Your goal: Below are records; reproduce exactly the lines from the first through the one containing "Within rVV10, a".
[[ Entries shown, beginning ]]
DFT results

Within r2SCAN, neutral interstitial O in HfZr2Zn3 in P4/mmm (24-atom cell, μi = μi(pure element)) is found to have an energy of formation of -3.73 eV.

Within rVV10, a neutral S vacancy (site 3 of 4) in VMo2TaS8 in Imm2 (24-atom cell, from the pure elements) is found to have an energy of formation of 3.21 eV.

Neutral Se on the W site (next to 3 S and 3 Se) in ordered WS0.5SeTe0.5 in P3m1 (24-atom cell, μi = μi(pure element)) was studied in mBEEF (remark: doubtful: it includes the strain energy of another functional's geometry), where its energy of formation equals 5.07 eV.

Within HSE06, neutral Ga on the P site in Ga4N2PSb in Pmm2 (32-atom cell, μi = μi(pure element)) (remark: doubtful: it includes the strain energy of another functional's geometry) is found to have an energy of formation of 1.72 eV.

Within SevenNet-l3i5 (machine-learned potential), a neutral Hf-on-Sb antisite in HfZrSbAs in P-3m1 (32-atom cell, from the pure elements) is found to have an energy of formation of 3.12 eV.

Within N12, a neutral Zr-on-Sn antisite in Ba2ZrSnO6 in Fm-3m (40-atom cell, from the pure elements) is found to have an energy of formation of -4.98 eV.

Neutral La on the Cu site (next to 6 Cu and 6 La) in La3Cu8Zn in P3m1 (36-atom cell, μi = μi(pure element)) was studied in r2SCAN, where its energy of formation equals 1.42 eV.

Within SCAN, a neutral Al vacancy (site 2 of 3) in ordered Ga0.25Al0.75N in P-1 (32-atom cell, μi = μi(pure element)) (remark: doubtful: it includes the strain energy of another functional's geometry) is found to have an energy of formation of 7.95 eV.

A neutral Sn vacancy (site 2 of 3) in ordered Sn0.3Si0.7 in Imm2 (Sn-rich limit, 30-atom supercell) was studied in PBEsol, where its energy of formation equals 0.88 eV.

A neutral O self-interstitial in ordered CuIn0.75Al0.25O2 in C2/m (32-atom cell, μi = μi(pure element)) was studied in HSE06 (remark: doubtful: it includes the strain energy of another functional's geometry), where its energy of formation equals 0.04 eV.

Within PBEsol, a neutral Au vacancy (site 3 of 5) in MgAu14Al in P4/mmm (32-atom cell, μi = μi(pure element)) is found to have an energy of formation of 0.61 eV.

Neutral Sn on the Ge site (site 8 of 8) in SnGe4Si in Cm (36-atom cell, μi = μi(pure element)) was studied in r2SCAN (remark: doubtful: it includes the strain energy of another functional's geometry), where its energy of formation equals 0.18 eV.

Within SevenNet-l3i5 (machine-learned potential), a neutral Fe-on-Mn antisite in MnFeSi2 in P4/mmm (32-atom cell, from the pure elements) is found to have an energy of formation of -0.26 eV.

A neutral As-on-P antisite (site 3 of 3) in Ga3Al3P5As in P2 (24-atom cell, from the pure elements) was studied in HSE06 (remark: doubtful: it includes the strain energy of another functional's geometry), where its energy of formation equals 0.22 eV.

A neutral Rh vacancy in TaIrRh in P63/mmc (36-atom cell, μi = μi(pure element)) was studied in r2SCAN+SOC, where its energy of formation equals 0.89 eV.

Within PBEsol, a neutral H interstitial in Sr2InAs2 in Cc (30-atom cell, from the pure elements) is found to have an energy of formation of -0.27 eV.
[[ Entries shown, end ]]
Response:
DFT results

Within r2SCAN, neutral interstitial O in HfZr2Zn3 in P4/mmm (24-atom cell, μi = μi(pure element)) is found to have an energy of formation of -3.73 eV.

Within rVV10, a neutral S vacancy (site 3 of 4) in VMo2TaS8 in Imm2 (24-atom cell, from the pure elements) is found to have an energy of formation of 3.21 eV.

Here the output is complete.